REQUIRED ACTION - The line containing "r²SCAN predicts that Fe2NiPtN" marks the start; return it and every line after it in the listing below, exactly, through the last.
────
DFT results

r²SCAN gives ScHfGa4 in Immm an elastic shear modulus of 55.7 GPa, an E of 142 GPa, a Poisson's ratio of 0.28, a volumetric mass density of 8.10 g/cm3, a bulk modulus (K) of 106 GPa and an elastic anisotropy (universal index) of 1.3.
r²SCAN predicts that Sr2Pd4GaAs3 in P-4m2 has an elastic shear modulus of 30.3 GPa, an E of 82.1 GPa, a Poisson's ratio of 0.35, a volumetric mass density of 7.51 g/cm3, a bulk modulus (K) of 92.8 GPa and an elastic anisotropy (universal index) of 0.45.
r²SCAN+U gives LiFeGe2O6 in C2/c an elastic shear modulus of 52.5 GPa, an E of 132 GPa, a Poisson's ratio of 0.26, a volumetric mass density of 4.63 g/cm3, a bulk modulus (K) of 79.9 GPa and an elastic anisotropy (universal index) of 1.6.
r²SCAN predicts that SrLa2Mg3 in P4/mmm has an elastic shear modulus of 17.8 GPa, an E of 44.2 GPa, a Poisson's ratio of 0.24, a volumetric mass density of 3.64 g/cm3, a bulk modulus (K) of 28.7 GPa and an elastic anisotropy (universal index) of 2.3.
r²SCAN+rVV10 predicts that Cu2WTe4 in I-42m has an elastic shear modulus of 18.1 GPa, an E of 44.1 GPa, a Poisson's ratio of 0.22, a volumetric mass density of 7.01 g/cm3, a bulk modulus (K) of 24.6 GPa and an elastic anisotropy (universal index) of 0.82.
r²SCAN predicts that Fe2NiPtN in P4/mmm has an elastic shear modulus of 68.3 GPa, an E of 186 GPa, a Poisson's ratio of 0.36, a volumetric mass density of 11.2 g/cm3, a bulk modulus (K) of 219 GPa and an elastic anisotropy (universal index) of 2.5.
r²SCAN predicts that AgCr2PaO8 in I-4m2 has an elastic shear modulus of 34.1 GPa, an E of 94.6 GPa, a Poisson's ratio of 0.39, a volumetric mass density of 5.94 g/cm3, a bulk modulus (K) of 142 GPa and an elastic anisotropy (universal index) of 1.5.
r²SCAN+U gives SrMn4O8 in C2/m an elastic shear modulus of 45.8 GPa, an E of 116 GPa, a Poisson's ratio of 0.27, a volumetric mass density of 3.99 g/cm3, a bulk modulus (K) of 76.9 GPa and an elastic anisotropy (universal index) of 3.2.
────
ANSWER TO THIS PROBLEM -
r²SCAN predicts that Fe2NiPtN in P4/mmm has an elastic shear modulus of 68.3 GPa, an E of 186 GPa, a Poisson's ratio of 0.36, a volumetric mass density of 11.2 g/cm3, a bulk modulus (K) of 219 GPa and an elastic anisotropy (universal index) of 2.5.
r²SCAN predicts that AgCr2PaO8 in I-4m2 has an elastic shear modulus of 34.1 GPa, an E of 94.6 GPa, a Poisson's ratio of 0.39, a volumetric mass density of 5.94 g/cm3, a bulk modulus (K) of 142 GPa and an elastic anisotropy (universal index) of 1.5.
r²SCAN+U gives SrMn4O8 in C2/m an elastic shear modulus of 45.8 GPa, an E of 116 GPa, a Poisson's ratio of 0.27, a volumetric mass density of 3.99 g/cm3, a bulk modulus (K) of 76.9 GPa and an elastic anisotropy (universal index) of 3.2.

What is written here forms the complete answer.